# [Exercise prompt]
Copy out exactly the lines from the start of the data to the line containing "Si -1.926 7.728 11.633". Include both.
--- The data Enclosed Below ---
Si -3.878 13.554 9.015
Si 3.868 13.571 9.002
Si 7.674 13.555 9.016
Si 0.025 17.347 8.983
Si -3.885 17.383 9.026
Si 3.843 17.368 9.022
Si 0 21.243 9.019
Si -3.876 9.722 9.061
Si 7.677 9.721 9.051
Si 0.017 7.719 10.319
Si 3.837 7.752 10.331
Si 0.017 19.272 10.317
Si 3.838 19.305 10.337
Si 0.006 3.899 10.396
Si -3.896 7.765 10.361
Si 7.654 7.764 10.355
Si -11.555 11.645 10.361
Si -0.003 11.635 10.357
Si -7.7 11.677 10.372
Si -3.879 11.668 10.411
Si 3.849 11.672 10.368
Si 7.669 11.666 10.406
Si 0.004 15.447 10.399
Si -7.722 15.455 10.415
Si -3.879 15.45 10.412
Si 3.829 15.453 10.422
Si 7.671 15.451 10.414
Si -1.926 7.728 11.633
Si -1.926 19.274 11.627
Si -5.819 7.726 11.712
Si 5.728 7.727 11.704
Si 1.926 7.758 11.69
Si -1.923 11.649 11.722
Si -9.629 11.711 11.721
Si 1.921 11.71 11.72
Si 9.622 11.654 11.722
Si 1.925 19.305 11.692
Si -1.928 3.894 11.759
Si 1.902 3.898 11.813
Si -5.812 11.675 11.777
Si 5.737 11.676 11.772
Si -5.809 15.429 11.789
Si -1.931 15.437 11.759
Si 1.901 15.445 11.814
Si 5.743 15.432 11.794
Si -1.92 9.653 12.947
Si -1.924 21.2 12.937
Si -9.641 9.739 12.951
Si -5.847 9.675 12.993
Si 1.906 9.74 12.951
Si 5.693 9.676 12.984
Si -1.971 17.406 13.049
Si -1.976 5.861 13.054
Si 1.921 5.872 13.11
Si -5.803 17.366 13.107
Si 1.923 17.419 13.112
Si 5.748 17.366 13.116
Si -1.895 1.981 13.172
Si -1.889 13.525 13.172
Si -9.661 13.543 13.258
Si 1.889 13.541 13.259
Si -5.828 13.557 13.253
Si 5.721 13.559 13.253
Si -3.875 9.54 14.21
Si 7.666 9.54 14.193
Si -7.776 9.689 14.337
Si 3.769 9.699 14.336
Si 0.001 9.828 14.28
Si -0.004 21.363 14.269
Si -0.06 6 14.38
Si -0.057 17.532 14.382
Si -3.874 5.779 14.467
Si 3.848 5.804 14.5
Si -3.816 13.482 14.518
Si 7.73 13.49 14.523
Si -3.874 17.33 14.452
Si 3.849 17.348 14.506
Si -0.039 2.037 14.681
Si -7.764 13.524 14.703
Si 3.787 13.531 14.702
Si -0.034 13.584 14.687
Si -3.895 11.365 15.596
Si 7.646 11.363 15.58
Si -3.95 7.748 15.738
Si 3.768 7.805 15.715
Si -0.032 8.002 15.668
Si -3.958 19.3 15.719
Si 3.766 19.347 15.721
Si -0.036 19.535 15.658
Si -0.025 4.195 15.831
Si -0.005 15.731 15.844
Si -3.749 3.891 15.901
Si -7.764 11.429 15.91
Si 3.784 11.441 15.909
Si -0.115 11.493 15.945
Si -3.737 15.441 15.877
Si -0.133 23.034 15.922
Si 3.791 3.999 16.068
Si 3.794 15.547 16.077
Si -1.999 8.224 16.925
Si -5.711 10.681 16.896
Si 5.833 10.689 16.884
Si -2.01 19.772 16.902
Si 5.644 8.183 17.045
Si 1.844 7.872 17.076
Si -5.906 8.168 17.061
Si 1.833 19.393 17.073
Si -9.754 11.078 17.234
Si -2.189 11.118 17.169
Si 9.345 11.115 17.151
Si -5.663 15.22 17.194
Si 5.875 15.217 17.225
Si -1.836 4.428 17.313
Si 1.771 4.645 17.296
Si 1.82 11.11 17.27
Si -1.832 15.972 17.297
Si 1.788 16.176 17.328
N 1.673 6.3 18.022
Relaxed point defects in W2TeSe3 (R3m)

Each is one defect in a periodic cell, named by the atoms that it adds and removes. Nearby atoms may have rearranged, and its site needn't be the most stable one. Unless it was free, the lattice is the bulk crystal's, which may come from another functional.

Se in place of one W atom (Se25Te8W15, charge -1, atomic moments summing to 0.8 μB), loosely relaxed in r2SCAN+rVV10:
48
Lattice="-6.7179 -3.8786 6.7748 0 7.7572 6.7748 -6.7179 3.8786 -6.7748" pbc="T T T"
Te -6.718 3.869 -4.951
Se -8.411 2.897 -1.647
Se -5.027 2.897 -1.647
--- End of Enclosed The data ---
# [Written answer]
Si -3.878 13.554 9.015
Si 3.868 13.571 9.002
Si 7.674 13.555 9.016
Si 0.025 17.347 8.983
Si -3.885 17.383 9.026
Si 3.843 17.368 9.022
Si 0 21.243 9.019
Si -3.876 9.722 9.061
Si 7.677 9.721 9.051
Si 0.017 7.719 10.319
Si 3.837 7.752 10.331
Si 0.017 19.272 10.317
Si 3.838 19.305 10.337
Si 0.006 3.899 10.396
Si -3.896 7.765 10.361
Si 7.654 7.764 10.355
Si -11.555 11.645 10.361
Si -0.003 11.635 10.357
Si -7.7 11.677 10.372
Si -3.879 11.668 10.411
Si 3.849 11.672 10.368
Si 7.669 11.666 10.406
Si 0.004 15.447 10.399
Si -7.722 15.455 10.415
Si -3.879 15.45 10.412
Si 3.829 15.453 10.422
Si 7.671 15.451 10.414
Si -1.926 7.728 11.633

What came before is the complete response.